= What is being asked =
Each line below should be quoted exactly, please.

= Data provided =
Relaxed crystal structures

NaInF4 (P2/c), relaxed in HSE06:
{"group": "P2/c", "cell": {"a": 5.238, "b": 6.042, "c": 5.501, "beta": 91.77}, "sites": [["Na", "2f", 0.5, 0.6577, 0.25], ["In", "2e", 0, 0.168, 0.25], ["F", "4g", 0.2049, 0.0989, 0.9306], ["F", "4g", 0.2561, 0.3768, 0.4035]]}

= Task result =
Relaxed crystal structures

NaInF4 (P2/c), relaxed in HSE06:
{"group": "P2/c", "cell": {"a": 5.238, "b": 6.042, "c": 5.501, "beta": 91.77}, "sites": [["Na", "2f", 0.5, 0.6577, 0.25], ["In", "2e", 0, 0.168, 0.25], ["F", "4g", 0.2049, 0.0989, 0.9306], ["F", "4g", 0.2561, 0.3768, 0.4035]]}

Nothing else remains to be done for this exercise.